**Task prompt**
Nothing outside the stretch is wanted. Repeat exactly the lines of the listing below from the one that contains "N 2.917 6.971 13.838" through the one that contains "Ti -1.226 5.055 15.043", both ends included.

**Records supplied**

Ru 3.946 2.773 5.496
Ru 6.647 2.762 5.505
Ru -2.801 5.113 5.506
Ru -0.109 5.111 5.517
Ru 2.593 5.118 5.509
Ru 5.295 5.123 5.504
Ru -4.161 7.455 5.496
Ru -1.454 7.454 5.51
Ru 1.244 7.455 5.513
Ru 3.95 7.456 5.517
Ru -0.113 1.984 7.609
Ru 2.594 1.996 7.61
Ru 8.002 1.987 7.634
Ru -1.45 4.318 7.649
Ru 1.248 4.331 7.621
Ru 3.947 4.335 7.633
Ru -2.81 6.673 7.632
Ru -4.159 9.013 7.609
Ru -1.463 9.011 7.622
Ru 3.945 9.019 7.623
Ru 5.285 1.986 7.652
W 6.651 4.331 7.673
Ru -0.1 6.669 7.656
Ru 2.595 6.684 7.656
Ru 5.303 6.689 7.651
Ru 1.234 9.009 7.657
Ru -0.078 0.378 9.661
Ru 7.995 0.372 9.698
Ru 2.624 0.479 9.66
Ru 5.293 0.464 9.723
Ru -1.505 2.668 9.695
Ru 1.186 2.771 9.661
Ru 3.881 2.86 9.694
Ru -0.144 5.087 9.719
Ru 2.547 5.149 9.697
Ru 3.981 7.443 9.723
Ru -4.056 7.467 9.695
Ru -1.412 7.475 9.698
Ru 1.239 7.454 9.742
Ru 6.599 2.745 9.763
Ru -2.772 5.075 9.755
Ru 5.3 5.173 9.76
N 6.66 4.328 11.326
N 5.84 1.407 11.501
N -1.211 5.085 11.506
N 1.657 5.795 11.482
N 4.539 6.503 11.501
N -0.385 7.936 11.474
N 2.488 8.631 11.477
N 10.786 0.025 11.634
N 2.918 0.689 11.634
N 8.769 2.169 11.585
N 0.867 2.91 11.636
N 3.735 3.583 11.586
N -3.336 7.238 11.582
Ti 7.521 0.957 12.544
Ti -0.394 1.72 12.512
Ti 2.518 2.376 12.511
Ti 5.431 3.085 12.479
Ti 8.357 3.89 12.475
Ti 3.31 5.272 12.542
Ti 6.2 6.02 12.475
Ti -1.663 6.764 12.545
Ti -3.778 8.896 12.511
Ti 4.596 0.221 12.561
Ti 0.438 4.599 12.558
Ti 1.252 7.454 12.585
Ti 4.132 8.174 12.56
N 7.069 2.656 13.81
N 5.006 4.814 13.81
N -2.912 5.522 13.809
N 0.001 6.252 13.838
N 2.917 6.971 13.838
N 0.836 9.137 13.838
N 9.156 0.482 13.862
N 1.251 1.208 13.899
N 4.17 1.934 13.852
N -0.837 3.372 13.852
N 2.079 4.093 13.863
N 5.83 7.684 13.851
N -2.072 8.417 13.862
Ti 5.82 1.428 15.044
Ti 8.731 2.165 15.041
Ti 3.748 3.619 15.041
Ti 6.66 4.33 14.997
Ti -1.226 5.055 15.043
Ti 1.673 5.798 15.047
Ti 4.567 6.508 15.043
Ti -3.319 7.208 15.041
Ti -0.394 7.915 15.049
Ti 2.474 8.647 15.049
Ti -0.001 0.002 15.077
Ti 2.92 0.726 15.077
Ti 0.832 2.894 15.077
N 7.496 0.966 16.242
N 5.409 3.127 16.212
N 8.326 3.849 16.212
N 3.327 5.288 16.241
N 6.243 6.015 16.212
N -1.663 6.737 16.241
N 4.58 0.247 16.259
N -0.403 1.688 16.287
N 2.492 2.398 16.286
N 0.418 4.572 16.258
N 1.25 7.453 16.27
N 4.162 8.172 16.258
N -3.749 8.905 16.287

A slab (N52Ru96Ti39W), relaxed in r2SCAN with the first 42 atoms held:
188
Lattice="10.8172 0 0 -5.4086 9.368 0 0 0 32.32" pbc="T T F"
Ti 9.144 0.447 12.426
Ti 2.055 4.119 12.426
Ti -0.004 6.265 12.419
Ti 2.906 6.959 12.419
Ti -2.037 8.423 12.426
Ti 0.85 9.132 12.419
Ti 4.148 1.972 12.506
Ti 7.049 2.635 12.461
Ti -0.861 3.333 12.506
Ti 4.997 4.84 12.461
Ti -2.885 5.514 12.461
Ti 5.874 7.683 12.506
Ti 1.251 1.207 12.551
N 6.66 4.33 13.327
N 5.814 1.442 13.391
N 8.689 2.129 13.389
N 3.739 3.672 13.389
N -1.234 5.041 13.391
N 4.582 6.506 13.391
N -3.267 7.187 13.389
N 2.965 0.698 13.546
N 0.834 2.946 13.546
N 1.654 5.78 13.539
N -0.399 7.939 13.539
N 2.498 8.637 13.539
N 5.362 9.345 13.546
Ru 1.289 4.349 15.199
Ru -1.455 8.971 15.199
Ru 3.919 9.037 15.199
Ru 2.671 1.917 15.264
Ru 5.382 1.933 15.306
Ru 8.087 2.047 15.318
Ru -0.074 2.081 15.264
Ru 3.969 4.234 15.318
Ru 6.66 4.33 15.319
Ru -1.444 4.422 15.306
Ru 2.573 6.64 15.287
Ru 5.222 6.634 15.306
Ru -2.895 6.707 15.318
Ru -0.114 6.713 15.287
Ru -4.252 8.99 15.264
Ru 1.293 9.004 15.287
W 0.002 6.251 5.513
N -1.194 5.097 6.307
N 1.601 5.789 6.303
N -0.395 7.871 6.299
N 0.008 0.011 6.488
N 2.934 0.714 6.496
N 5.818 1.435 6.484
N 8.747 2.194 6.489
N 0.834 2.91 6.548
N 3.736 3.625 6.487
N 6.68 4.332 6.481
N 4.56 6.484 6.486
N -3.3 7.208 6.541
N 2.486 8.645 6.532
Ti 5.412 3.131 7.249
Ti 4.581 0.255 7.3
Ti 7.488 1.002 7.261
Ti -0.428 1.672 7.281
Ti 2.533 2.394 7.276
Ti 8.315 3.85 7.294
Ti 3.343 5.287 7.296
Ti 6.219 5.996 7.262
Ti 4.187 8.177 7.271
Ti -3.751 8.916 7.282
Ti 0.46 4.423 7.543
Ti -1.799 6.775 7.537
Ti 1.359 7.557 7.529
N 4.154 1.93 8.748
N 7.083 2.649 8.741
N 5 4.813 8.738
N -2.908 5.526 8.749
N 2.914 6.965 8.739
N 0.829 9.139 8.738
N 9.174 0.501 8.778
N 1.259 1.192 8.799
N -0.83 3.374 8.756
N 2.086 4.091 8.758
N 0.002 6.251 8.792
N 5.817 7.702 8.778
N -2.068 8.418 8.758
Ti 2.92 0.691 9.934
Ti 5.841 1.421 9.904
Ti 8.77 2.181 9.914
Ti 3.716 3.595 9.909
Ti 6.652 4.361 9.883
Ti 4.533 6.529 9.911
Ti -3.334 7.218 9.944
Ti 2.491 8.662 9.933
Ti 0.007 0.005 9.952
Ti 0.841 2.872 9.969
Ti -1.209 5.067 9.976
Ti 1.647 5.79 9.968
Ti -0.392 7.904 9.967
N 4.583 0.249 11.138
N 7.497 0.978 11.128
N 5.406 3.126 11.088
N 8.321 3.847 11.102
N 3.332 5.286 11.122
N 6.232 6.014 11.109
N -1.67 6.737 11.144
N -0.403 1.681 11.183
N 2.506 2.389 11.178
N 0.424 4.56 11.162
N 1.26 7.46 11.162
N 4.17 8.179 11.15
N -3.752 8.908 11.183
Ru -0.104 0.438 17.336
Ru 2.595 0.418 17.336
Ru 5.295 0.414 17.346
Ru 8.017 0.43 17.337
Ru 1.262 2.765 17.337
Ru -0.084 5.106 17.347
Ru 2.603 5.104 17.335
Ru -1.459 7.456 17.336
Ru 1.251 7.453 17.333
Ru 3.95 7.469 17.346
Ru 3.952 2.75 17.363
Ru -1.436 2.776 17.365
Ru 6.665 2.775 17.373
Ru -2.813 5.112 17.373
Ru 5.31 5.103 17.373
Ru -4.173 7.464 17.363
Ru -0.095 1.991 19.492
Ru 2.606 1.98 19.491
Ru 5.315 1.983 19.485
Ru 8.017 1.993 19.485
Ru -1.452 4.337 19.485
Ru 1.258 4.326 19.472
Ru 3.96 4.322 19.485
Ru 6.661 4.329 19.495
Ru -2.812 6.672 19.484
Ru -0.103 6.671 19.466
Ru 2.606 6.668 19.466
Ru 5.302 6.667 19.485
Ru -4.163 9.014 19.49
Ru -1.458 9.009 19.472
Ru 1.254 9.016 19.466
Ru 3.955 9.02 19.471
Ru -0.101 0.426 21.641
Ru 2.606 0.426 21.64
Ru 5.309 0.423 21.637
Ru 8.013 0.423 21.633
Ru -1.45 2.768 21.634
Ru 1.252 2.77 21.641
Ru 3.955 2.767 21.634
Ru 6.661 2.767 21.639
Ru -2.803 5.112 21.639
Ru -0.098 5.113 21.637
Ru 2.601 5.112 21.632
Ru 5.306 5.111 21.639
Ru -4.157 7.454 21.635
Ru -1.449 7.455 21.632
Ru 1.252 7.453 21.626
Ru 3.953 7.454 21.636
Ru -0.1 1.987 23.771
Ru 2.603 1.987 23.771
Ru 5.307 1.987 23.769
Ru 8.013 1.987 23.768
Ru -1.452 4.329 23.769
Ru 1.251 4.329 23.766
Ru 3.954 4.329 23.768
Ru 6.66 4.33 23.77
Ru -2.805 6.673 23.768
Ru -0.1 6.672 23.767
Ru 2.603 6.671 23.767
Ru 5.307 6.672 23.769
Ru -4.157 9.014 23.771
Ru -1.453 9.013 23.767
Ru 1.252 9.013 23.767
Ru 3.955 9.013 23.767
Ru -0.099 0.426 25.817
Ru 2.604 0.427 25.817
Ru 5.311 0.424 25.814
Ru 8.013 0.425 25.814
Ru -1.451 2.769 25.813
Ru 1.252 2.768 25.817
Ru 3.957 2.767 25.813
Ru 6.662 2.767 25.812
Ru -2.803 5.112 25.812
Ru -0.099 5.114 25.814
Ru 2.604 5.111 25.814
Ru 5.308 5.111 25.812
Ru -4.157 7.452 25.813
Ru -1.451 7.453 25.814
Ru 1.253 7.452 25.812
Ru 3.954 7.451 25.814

**The completed task**
N 2.917 6.971 13.838
N 0.836 9.137 13.838
N 9.156 0.482 13.862
N 1.251 1.208 13.899
N 4.17 1.934 13.852
N -0.837 3.372 13.852
N 2.079 4.093 13.863
N 5.83 7.684 13.851
N -2.072 8.417 13.862
Ti 5.82 1.428 15.044
Ti 8.731 2.165 15.041
Ti 3.748 3.619 15.041
Ti 6.66 4.33 14.997
Ti -1.226 5.055 15.043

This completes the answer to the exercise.